## What to do
The lines from the top of the records below through the one containing "Method: Bader basins" are to be transcribed exactly, and nothing else is to be added.

━━━━━ Dataset records

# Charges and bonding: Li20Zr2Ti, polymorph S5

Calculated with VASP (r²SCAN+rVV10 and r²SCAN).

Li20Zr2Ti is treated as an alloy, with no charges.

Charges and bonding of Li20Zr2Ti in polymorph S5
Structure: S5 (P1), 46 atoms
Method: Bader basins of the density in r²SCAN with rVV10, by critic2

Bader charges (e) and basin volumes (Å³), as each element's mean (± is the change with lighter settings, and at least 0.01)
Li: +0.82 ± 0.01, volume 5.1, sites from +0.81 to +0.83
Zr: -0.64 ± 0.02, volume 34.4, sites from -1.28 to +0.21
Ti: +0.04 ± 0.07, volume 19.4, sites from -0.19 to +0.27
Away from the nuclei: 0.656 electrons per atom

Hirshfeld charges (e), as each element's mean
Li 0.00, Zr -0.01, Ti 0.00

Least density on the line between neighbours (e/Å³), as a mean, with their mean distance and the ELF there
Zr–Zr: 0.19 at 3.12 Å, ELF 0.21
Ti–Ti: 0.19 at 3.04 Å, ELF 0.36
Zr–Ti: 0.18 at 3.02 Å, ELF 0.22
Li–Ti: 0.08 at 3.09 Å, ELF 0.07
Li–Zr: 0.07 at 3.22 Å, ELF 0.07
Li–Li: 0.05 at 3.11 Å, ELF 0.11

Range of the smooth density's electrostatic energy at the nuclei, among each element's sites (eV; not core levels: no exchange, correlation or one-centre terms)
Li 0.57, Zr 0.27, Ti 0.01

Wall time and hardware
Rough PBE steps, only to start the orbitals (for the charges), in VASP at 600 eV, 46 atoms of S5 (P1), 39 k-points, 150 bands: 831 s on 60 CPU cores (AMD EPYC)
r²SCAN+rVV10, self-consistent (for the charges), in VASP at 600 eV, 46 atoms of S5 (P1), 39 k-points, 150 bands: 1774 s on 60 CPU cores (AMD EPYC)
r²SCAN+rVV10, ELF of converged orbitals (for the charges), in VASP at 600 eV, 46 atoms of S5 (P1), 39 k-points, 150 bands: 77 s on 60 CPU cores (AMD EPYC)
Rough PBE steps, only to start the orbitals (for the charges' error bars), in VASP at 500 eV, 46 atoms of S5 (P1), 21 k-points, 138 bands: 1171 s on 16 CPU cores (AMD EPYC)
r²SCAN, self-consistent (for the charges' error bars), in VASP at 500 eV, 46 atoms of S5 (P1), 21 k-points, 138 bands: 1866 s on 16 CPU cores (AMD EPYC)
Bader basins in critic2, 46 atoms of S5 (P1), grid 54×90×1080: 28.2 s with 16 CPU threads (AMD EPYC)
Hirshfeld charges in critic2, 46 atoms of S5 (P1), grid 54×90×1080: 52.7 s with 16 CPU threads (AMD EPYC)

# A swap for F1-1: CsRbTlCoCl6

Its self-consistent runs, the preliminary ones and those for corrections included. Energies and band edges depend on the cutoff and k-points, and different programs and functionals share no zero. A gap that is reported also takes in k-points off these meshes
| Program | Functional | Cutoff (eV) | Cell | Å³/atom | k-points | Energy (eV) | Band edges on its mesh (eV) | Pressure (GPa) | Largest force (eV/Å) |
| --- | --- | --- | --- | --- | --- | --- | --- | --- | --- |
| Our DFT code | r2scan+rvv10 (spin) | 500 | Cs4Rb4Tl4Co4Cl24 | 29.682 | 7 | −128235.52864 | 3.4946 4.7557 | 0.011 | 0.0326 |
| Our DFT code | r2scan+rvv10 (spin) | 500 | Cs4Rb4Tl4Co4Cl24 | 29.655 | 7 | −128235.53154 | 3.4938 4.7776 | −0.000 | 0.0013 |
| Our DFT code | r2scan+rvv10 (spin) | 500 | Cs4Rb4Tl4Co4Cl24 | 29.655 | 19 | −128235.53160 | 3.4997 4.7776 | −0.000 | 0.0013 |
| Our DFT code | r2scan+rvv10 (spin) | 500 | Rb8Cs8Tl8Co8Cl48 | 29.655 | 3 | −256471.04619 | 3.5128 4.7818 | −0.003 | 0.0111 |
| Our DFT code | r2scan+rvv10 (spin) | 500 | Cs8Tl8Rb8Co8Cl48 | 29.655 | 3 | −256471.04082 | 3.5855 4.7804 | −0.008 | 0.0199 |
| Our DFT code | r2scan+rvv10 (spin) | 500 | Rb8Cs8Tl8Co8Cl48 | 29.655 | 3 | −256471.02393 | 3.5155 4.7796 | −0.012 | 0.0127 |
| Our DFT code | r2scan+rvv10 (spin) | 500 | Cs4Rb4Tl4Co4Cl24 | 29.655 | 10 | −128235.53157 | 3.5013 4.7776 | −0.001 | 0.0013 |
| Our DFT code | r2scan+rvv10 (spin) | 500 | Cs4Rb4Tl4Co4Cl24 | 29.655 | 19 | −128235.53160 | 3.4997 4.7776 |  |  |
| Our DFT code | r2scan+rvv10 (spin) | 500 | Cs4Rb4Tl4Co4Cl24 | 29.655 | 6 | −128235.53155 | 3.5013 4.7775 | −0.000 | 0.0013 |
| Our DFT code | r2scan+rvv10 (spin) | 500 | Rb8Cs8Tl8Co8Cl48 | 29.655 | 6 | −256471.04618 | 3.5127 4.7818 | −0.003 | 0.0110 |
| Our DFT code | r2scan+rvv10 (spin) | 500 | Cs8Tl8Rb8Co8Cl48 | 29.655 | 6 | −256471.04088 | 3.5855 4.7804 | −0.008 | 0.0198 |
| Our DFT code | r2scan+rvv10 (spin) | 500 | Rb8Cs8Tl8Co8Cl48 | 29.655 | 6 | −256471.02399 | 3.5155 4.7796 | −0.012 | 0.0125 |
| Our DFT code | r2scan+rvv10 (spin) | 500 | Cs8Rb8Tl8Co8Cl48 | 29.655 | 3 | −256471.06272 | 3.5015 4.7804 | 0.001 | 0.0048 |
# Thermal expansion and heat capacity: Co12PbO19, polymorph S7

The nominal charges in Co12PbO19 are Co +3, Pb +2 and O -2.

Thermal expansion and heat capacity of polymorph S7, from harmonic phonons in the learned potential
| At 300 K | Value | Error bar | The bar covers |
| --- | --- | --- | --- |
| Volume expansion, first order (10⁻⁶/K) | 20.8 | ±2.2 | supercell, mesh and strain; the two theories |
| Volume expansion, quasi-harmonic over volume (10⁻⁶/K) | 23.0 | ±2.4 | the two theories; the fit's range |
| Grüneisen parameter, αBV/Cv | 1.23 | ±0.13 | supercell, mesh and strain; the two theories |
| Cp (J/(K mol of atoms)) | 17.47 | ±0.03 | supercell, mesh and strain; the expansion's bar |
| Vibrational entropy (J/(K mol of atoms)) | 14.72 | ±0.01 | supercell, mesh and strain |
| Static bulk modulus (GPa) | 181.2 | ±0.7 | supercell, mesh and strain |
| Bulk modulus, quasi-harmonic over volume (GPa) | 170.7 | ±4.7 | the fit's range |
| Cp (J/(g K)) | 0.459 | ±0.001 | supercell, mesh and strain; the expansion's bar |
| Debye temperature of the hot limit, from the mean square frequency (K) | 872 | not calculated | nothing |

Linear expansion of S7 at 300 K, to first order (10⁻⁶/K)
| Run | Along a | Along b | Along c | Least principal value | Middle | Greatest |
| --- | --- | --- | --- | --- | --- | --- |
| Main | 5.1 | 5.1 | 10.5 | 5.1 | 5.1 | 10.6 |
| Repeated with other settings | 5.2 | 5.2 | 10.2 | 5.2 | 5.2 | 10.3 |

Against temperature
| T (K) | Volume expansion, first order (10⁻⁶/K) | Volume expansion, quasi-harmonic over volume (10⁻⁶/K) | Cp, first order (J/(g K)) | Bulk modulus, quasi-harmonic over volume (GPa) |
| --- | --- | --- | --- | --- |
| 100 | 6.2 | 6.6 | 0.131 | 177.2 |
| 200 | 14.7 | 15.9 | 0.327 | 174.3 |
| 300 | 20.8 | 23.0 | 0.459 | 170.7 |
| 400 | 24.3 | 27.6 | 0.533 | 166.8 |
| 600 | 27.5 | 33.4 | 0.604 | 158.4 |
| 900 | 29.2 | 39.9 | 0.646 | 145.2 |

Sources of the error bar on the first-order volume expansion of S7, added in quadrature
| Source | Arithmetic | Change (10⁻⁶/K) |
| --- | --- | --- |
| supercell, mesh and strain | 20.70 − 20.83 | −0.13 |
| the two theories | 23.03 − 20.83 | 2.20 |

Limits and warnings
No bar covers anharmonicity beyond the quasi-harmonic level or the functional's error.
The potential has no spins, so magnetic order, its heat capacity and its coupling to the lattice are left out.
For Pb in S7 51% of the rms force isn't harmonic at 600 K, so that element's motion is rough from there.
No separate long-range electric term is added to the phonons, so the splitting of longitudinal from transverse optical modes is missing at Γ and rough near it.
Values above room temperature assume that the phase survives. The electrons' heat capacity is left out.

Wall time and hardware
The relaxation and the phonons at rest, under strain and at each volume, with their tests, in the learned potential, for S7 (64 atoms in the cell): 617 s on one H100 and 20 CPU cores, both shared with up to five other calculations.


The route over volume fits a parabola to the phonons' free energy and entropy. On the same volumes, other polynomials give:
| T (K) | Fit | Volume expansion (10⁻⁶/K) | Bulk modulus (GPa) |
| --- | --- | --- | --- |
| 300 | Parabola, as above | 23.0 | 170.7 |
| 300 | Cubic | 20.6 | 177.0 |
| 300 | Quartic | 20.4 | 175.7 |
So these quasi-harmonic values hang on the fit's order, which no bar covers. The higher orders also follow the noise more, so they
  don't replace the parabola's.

━━━━━━━━━━

## Written answer
# Charges and bonding: Li20Zr2Ti, polymorph S5

Calculated with VASP (r²SCAN+rVV10 and r²SCAN).

Li20Zr2Ti is treated as an alloy, with no charges.

Charges and bonding of Li20Zr2Ti in polymorph S5
Structure: S5 (P1), 46 atoms
Method: Bader basins of the density in r²SCAN with rVV10, by critic2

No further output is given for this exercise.